## Task objective
Give the data again in its entirety, exactly as provided.

######

DFT results

H⁻ formation from gaseous CH₂Br₂ by electron-induced ion-pair dissociation, leaving CHBr₂⁺
functional: CCSD(T)//ωB97X-D3(BJ)
remark: not checked against measurements
thermodynamic threshold (T = 0 K): 11.48 eV

the gas-phase dissociative ionization e⁻ + SiF(OMe)3 → SiF(OMe)2 + OCH3⁺ (rearranged) + 2 e⁻
functional: PBE0-D3(BJ)//ωB97X-D3(BJ)
remark: not checked against measurements
thermodynamic threshold (T = 0 K): 12.39 eV

the gas-phase dissociative ionization e⁻ + GaMe(PH3) → Ga(PH3)⁺ + CH3 + 2 e⁻
functional: r²SCAN-D4//ωB97X-D3(BJ)
remark: not checked against measurements
thermodynamic threshold (T = 0 K): 7.84 eV

polar dissociation of gaseous SiH(NSi₂H₆) under electron impact (negative ion: SiH⁻, positive ion: rearranged NSi₂H₆⁺)
functional: r²SCAN-D4//ωB97X-D3(BJ)
remark: not checked against measurements
thermodynamic threshold (T = 0 K): 8.94 eV

gas-phase electron-impact dissociative ionization e + PtO(OH)₂ → PtO(OH)⁺ + OH + 2e
functional: ωB97M-V//ωB97X-D3(BJ)
remark: not checked against measurements; unsure, as CCSD(T) disagrees
thermodynamic threshold (T = 0 K): 12.14 eV

the gas-phase dissociative ionization e⁻ + GaMe2(NSi2H6) → GaMe2 + NSi2H6⁺ (rearranged) + 2 e⁻
functional: ωB97M-V//ωB97X-D3(BJ)
remark: not checked against measurements
thermodynamic threshold (T = 0 K): 10.02 eV

electron-capture-induced dissociation of vapor-phase Bi(OH) into OH and Bi⁻
functional: r²SCAN-D4//ωB97X-D3(BJ)
remark: not checked against measurements
thermodynamic threshold (T = 0 K): 1.62 eV

dissociative electron ionisation of isolated AcOH (products: HOCO, CH₃⁺, 2 e⁻), parent molecule: acetic acid
functional: ωB97M-V//ωB97X-D3(BJ)
thermodynamic threshold (T = 0 K): 13.83 eV

gas-phase ion-pair formation e⁻ + ZrCpMe → ZrMe⁺ + Cp⁻ + e⁻
functional: r²SCAN-D4//ωB97X-D3(BJ)
remark: not checked against measurements
thermodynamic threshold (T = 0 K): 8.92 eV

gas-phase dissociative electron attachment e⁻ + P(tBu)Cl2 → PCl2⁻ + tBu
functional: CCSD(T)//ωB97X-D3(BJ)
remark: not checked against measurements
thermodynamic threshold (T = 0 K): 1.22 eV

gas-phase dissociative electron attachment e⁻ + PMe2(NHtBu) → PMe2⁻ + NHtBu
functional: PBE0-D3(BJ)//ωB97X-D3(BJ)
remark: not checked against measurements
thermodynamic threshold (T = 0 K): 2.62 eV

gas-phase dissociative ionization e⁻ + SiPh(OMe)3 → SiPh(OMe)2 + OCH3⁺ (rearranged) + 2 e⁻
functional: r²SCAN-D4//ωB97X-D3(BJ)
remark: not checked against measurements
thermodynamic threshold (T = 0 K): 12.33 eV

electron-impact cracking of PBr₃ gas to PBr₂⁺ + Br + 2e⁻
functional: r²SCAN-D4//ωB97X-D3(BJ)
remark: not checked against measurements
thermodynamic threshold (T = 0 K): 11.04 eV

H⁻ production by DEA to gas-phase TaH₂Cl₃ with TaHCl₃ as the neutral fragment
functional: ωB97M-V//ωB97X-D3(BJ)
remark: not checked against measurements
thermodynamic threshold (T = 0 K): 1.72 eV

the gas-phase ion-pair formation e⁻ + Si(OtBu)3 → Si(OtBu)2⁺ + OtBu⁻ + e⁻
functional: PBE0-D3(BJ)//ωB97X-D3(BJ)
remark: not checked against measurements
thermodynamic threshold (T = 0 K): 9.02 eV

the gas-phase dissociative electron attachment e⁻ + Mo(NtBu)Me2 → Mo(NtBu)Me + CH3⁻
functional: PBE0-D3(BJ)//ωB97X-D3(BJ)
remark: not checked against measurements
thermodynamic threshold (T = 0 K): 2.66 eV

production of OAc⁻ plus ZnCl by dissociative attachment of a free electron to vapor-phase ZnCl(OAc)
functional: PBE0-D3(BJ)//ωB97X-D3(BJ)
remark: not checked against measurements
thermodynamic threshold (T = 0 K): 1.11 eV

gas-phase ion-pair formation e⁻ + Rh(iPr-amd)(CO) → Rh(iPr-amd)⁻ + CO⁺ + e⁻, iPr-amd: N,N'-diisopropylacetamidinato
functional: r²SCAN-D4//ωB97X-D3(BJ)
remark: not checked against measurements; a ground state's spin is unsure
thermodynamic threshold (T = 0 K): 16.11 eV

electron-impact cracking of GaHF₂ gas to GaHF⁺ + F + 2e⁻
functional: CCSD(T)//ωB97X-D3(BJ)
remark: not checked against measurements
thermodynamic threshold (T = 0 K): 13.47 eV

the gas-phase dissociative electron attachment e⁻ + SnClBr → SnBr + Cl⁻
functional: ωB97M-V//ωB97X-D3(BJ)
remark: not checked against measurements
thermodynamic threshold (T = 0 K): 0.29 eV

VI(g) + e⁻ → V⁻(g) + I(g)
functional: r²SCAN-D4//ωB97X-D3(BJ)
remark: not checked against measurements; includes a large, rough spin-orbit shift
thermodynamic threshold (T = 0 K): 2.70 eV

Br-loss channel forming RuBr⁻ in DEA to gaseous RuBr₂
functional: r²SCAN-D4//ωB97X-D3(BJ)
remark: not checked against measurements
thermodynamic threshold (T = 0 K): 2.09 eV

gas-phase electron-impact dissociative ionization SiFCl₂I + e⁻ → I⁺ + SiFCl₂ + 2e⁻
functional: r²SCAN-D4//ωB97X-D3(BJ)
remark: not checked against measurements
thermodynamic threshold (T = 0 K): 13.47 eV

Cl⁻ formation from gaseous SnCl(OH) by electron-induced ion-pair dissociation, leaving Sn(OH)⁺
functional: r²SCAN-D4//ωB97X-D3(BJ)
remark: not checked against measurements
thermodynamic threshold (T = 0 K): 7.41 eV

######

## Response area
DFT results

H⁻ formation from gaseous CH₂Br₂ by electron-induced ion-pair dissociation, leaving CHBr₂⁺
functional: CCSD(T)//ωB97X-D3(BJ)
remark: not checked against measurements
thermodynamic threshold (T = 0 K): 11.48 eV

the gas-phase dissociative ionization e⁻ + SiF(OMe)3 → SiF(OMe)2 + OCH3⁺ (rearranged) + 2 e⁻
functional: PBE0-D3(BJ)//ωB97X-D3(BJ)
remark: not checked against measurements
thermodynamic threshold (T = 0 K): 12.39 eV

the gas-phase dissociative ionization e⁻ + GaMe(PH3) → Ga(PH3)⁺ + CH3 + 2 e⁻
functional: r²SCAN-D4//ωB97X-D3(BJ)
remark: not checked against measurements
thermodynamic threshold (T = 0 K): 7.84 eV

polar dissociation of gaseous SiH(NSi₂H₆) under electron impact (negative ion: SiH⁻, positive ion: rearranged NSi₂H₆⁺)
functional: r²SCAN-D4//ωB97X-D3(BJ)
remark: not checked against measurements
thermodynamic threshold (T = 0 K): 8.94 eV

gas-phase electron-impact dissociative ionization e + PtO(OH)₂ → PtO(OH)⁺ + OH + 2e
functional: ωB97M-V//ωB97X-D3(BJ)
remark: not checked against measurements; unsure, as CCSD(T) disagrees
thermodynamic threshold (T = 0 K): 12.14 eV

the gas-phase dissociative ionization e⁻ + GaMe2(NSi2H6) → GaMe2 + NSi2H6⁺ (rearranged) + 2 e⁻
functional: ωB97M-V//ωB97X-D3(BJ)
remark: not checked against measurements
thermodynamic threshold (T = 0 K): 10.02 eV

electron-capture-induced dissociation of vapor-phase Bi(OH) into OH and Bi⁻
functional: r²SCAN-D4//ωB97X-D3(BJ)
remark: not checked against measurements
thermodynamic threshold (T = 0 K): 1.62 eV

dissociative electron ionisation of isolated AcOH (products: HOCO, CH₃⁺, 2 e⁻), parent molecule: acetic acid
functional: ωB97M-V//ωB97X-D3(BJ)
thermodynamic threshold (T = 0 K): 13.83 eV

gas-phase ion-pair formation e⁻ + ZrCpMe → ZrMe⁺ + Cp⁻ + e⁻
functional: r²SCAN-D4//ωB97X-D3(BJ)
remark: not checked against measurements
thermodynamic threshold (T = 0 K): 8.92 eV

gas-phase dissociative electron attachment e⁻ + P(tBu)Cl2 → PCl2⁻ + tBu
functional: CCSD(T)//ωB97X-D3(BJ)
remark: not checked against measurements
thermodynamic threshold (T = 0 K): 1.22 eV

gas-phase dissociative electron attachment e⁻ + PMe2(NHtBu) → PMe2⁻ + NHtBu
functional: PBE0-D3(BJ)//ωB97X-D3(BJ)
remark: not checked against measurements
thermodynamic threshold (T = 0 K): 2.62 eV

gas-phase dissociative ionization e⁻ + SiPh(OMe)3 → SiPh(OMe)2 + OCH3⁺ (rearranged) + 2 e⁻
functional: r²SCAN-D4//ωB97X-D3(BJ)
remark: not checked against measurements
thermodynamic threshold (T = 0 K): 12.33 eV

electron-impact cracking of PBr₃ gas to PBr₂⁺ + Br + 2e⁻
functional: r²SCAN-D4//ωB97X-D3(BJ)
remark: not checked against measurements
thermodynamic threshold (T = 0 K): 11.04 eV

H⁻ production by DEA to gas-phase TaH₂Cl₃ with TaHCl₃ as the neutral fragment
functional: ωB97M-V//ωB97X-D3(BJ)
remark: not checked against measurements
thermodynamic threshold (T = 0 K): 1.72 eV

the gas-phase ion-pair formation e⁻ + Si(OtBu)3 → Si(OtBu)2⁺ + OtBu⁻ + e⁻
functional: PBE0-D3(BJ)//ωB97X-D3(BJ)
remark: not checked against measurements
thermodynamic threshold (T = 0 K): 9.02 eV

the gas-phase dissociative electron attachment e⁻ + Mo(NtBu)Me2 → Mo(NtBu)Me + CH3⁻
functional: PBE0-D3(BJ)//ωB97X-D3(BJ)
remark: not checked against measurements
thermodynamic threshold (T = 0 K): 2.66 eV

production of OAc⁻ plus ZnCl by dissociative attachment of a free electron to vapor-phase ZnCl(OAc)
functional: PBE0-D3(BJ)//ωB97X-D3(BJ)
remark: not checked against measurements
thermodynamic threshold (T = 0 K): 1.11 eV

gas-phase ion-pair formation e⁻ + Rh(iPr-amd)(CO) → Rh(iPr-amd)⁻ + CO⁺ + e⁻, iPr-amd: N,N'-diisopropylacetamidinato
functional: r²SCAN-D4//ωB97X-D3(BJ)
remark: not checked against measurements; a ground state's spin is unsure
thermodynamic threshold (T = 0 K): 16.11 eV

electron-impact cracking of GaHF₂ gas to GaHF⁺ + F + 2e⁻
functional: CCSD(T)//ωB97X-D3(BJ)
remark: not checked against measurements
thermodynamic threshold (T = 0 K): 13.47 eV

the gas-phase dissociative electron attachment e⁻ + SnClBr → SnBr + Cl⁻
functional: ωB97M-V//ωB97X-D3(BJ)
remark: not checked against measurements
thermodynamic threshold (T = 0 K): 0.29 eV

VI(g) + e⁻ → V⁻(g) + I(g)
functional: r²SCAN-D4//ωB97X-D3(BJ)
remark: not checked against measurements; includes a large, rough spin-orbit shift
thermodynamic threshold (T = 0 K): 2.70 eV

Br-loss channel forming RuBr⁻ in DEA to gaseous RuBr₂
functional: r²SCAN-D4//ωB97X-D3(BJ)
remark: not checked against measurements
thermodynamic threshold (T = 0 K): 2.09 eV

gas-phase electron-impact dissociative ionization SiFCl₂I + e⁻ → I⁺ + SiFCl₂ + 2e⁻
functional: r²SCAN-D4//ωB97X-D3(BJ)
remark: not checked against measurements
thermodynamic threshold (T = 0 K): 13.47 eV

Cl⁻ formation from gaseous SnCl(OH) by electron-induced ion-pair dissociation, leaving Sn(OH)⁺
functional: r²SCAN-D4//ωB97X-D3(BJ)
remark: not checked against measurements
thermodynamic threshold (T = 0 K): 7.41 eV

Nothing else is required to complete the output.